§ **What the task requires**:
Every line of the entries with the word "surface" in it should be shown.

§ **Dataset**:

Within r2SCAN, orthorhombic Ge3 Mg2 Pd1 Sr4 (No. 71) is found to have a formation energy per atom of -0.50 eV/atom.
According to LDA, the (11$\bar{2}$0) face of V$_3$TiC$_2$P$_2$ [#156] (4.6 Å film) has a WF of 4.73 eV.
According to LDA, the (001) surface of ScPd4As2 [P42/mnm] (10.0 Å film) has a WF of 4.79 eV.
At the r2SCAN+SOC level, the (100) surface of SrLa2Sn2 [P4/mbm] (4.5 Å film) shows a WF of 2.54 eV.
At the r²SCAN level, the (10-11) surface of Ni6Ga8Al [R-3] (11.1 Å film) shows a WF of 4.65 eV.
According to r²SCAN, the (100) face of PdWNb$_6$ [#139] (11.4 Å film) has a WF of 4.35 eV.
According to LDA, the (010) face of Sn$_4$Co [#68] (5.7 Å film) has a WF of 4.21 eV.
According to GGA-PBEsol, the (110) surface of Ni5As [C2/m] (4.1 Å film) has a WF of 5.01 eV.
According to GGA-PBEsol, the (010) face of MgBaSi [#62] (7.1 Å film) has a WF of 3.10 eV.
According to r2SCAN+rVV10, the (11$\bar{2}$0) face of PtIr$_3$ [#166] (6.8 Å film) has a WF of 5.02 eV.
At the HSE level, the (10$\bar{1}$0) face of Co$_5$W [#189] (15.1 Å film) (remark: doubtful) shows a WF of 4.66 eV.
At the HSE03 level, the (110) surface of MgScZr2 [P4mm] (8.9 Å film) shows a WF of 3.52 eV.
At the r²SCAN level, the (100) face of W$_2$Nb$_5$Ta [#139] (11.4 Å film) shows a WF of 4.61 eV.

§ **Task solution**:
According to LDA, the (001) surface of ScPd4As2 [P42/mnm] (10.0 Å film) has a WF of 4.79 eV.
At the r2SCAN+SOC level, the (100) surface of SrLa2Sn2 [P4/mbm] (4.5 Å film) shows a WF of 2.54 eV.
At the r²SCAN level, the (10-11) surface of Ni6Ga8Al [R-3] (11.1 Å film) shows a WF of 4.65 eV.
According to GGA-PBEsol, the (110) surface of Ni5As [C2/m] (4.1 Å film) has a WF of 5.01 eV.
At the HSE03 level, the (110) surface of MgScZr2 [P4mm] (8.9 Å film) shows a WF of 3.52 eV.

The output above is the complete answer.